▶ REQUIRED WORK: Lines from the line with "is 1.423 eV." to the line with "Answer: transverse wave" in the entries below, and only those, must be output exactly, with both ends included.

*** RECORD EXCERPTS Section Begins ***

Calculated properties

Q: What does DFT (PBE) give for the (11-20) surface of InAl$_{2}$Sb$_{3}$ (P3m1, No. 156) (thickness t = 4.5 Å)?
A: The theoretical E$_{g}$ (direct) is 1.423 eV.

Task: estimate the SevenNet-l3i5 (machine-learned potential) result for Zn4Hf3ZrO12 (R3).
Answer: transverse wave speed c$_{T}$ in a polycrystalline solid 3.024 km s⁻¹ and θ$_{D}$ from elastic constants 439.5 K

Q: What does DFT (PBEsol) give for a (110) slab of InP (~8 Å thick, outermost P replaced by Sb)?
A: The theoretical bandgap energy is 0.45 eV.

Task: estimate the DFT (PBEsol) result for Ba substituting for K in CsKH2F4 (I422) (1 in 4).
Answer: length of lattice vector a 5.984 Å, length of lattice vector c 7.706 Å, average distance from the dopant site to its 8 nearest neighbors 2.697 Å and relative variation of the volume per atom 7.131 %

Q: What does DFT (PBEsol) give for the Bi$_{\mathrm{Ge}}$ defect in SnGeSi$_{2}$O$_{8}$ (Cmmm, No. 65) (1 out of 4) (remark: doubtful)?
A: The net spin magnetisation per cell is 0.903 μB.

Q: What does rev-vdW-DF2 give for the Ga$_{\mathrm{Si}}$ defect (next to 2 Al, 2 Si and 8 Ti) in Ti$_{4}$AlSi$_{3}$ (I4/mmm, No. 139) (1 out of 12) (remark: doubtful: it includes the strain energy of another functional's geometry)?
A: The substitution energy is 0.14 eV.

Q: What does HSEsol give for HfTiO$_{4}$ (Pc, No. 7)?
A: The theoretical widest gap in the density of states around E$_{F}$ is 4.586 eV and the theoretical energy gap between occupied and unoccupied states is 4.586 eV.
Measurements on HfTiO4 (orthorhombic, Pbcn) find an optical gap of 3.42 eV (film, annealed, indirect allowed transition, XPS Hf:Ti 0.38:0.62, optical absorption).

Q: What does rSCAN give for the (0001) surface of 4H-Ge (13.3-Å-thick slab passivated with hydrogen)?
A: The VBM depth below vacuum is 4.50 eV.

*** RECORD EXCERPTS Section Ends ***
*** RECORD EXCERPTS Section Begins ***

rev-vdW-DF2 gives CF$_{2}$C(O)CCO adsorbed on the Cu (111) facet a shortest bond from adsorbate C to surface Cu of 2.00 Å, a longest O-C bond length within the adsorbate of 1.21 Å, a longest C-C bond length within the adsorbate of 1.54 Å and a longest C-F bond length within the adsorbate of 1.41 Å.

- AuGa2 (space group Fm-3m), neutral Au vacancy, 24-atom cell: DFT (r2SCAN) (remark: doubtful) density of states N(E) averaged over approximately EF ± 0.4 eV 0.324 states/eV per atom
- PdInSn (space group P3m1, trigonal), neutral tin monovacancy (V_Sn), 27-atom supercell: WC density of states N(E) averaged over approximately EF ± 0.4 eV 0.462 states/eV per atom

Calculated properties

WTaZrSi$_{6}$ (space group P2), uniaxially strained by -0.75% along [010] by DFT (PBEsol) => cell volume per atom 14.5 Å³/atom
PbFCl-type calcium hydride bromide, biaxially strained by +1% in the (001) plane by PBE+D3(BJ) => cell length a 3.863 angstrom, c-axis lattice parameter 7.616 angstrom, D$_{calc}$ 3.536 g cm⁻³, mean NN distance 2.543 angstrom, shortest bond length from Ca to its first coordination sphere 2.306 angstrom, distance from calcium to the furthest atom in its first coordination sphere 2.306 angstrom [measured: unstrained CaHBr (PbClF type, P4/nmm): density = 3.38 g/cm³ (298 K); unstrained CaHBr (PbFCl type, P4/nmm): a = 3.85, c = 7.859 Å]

*** RECORD EXCERPTS Section Ends ***

▶ TASK OUTPUT:
A: The theoretical E$_{g}$ (direct) is 1.423 eV.

Task: estimate the SevenNet-l3i5 (machine-learned potential) result for Zn4Hf3ZrO12 (R3).
Answer: transverse wave speed c$_{T}$ in a polycrystalline solid 3.024 km s⁻¹ and θ$_{D}$ from elastic constants 439.5 K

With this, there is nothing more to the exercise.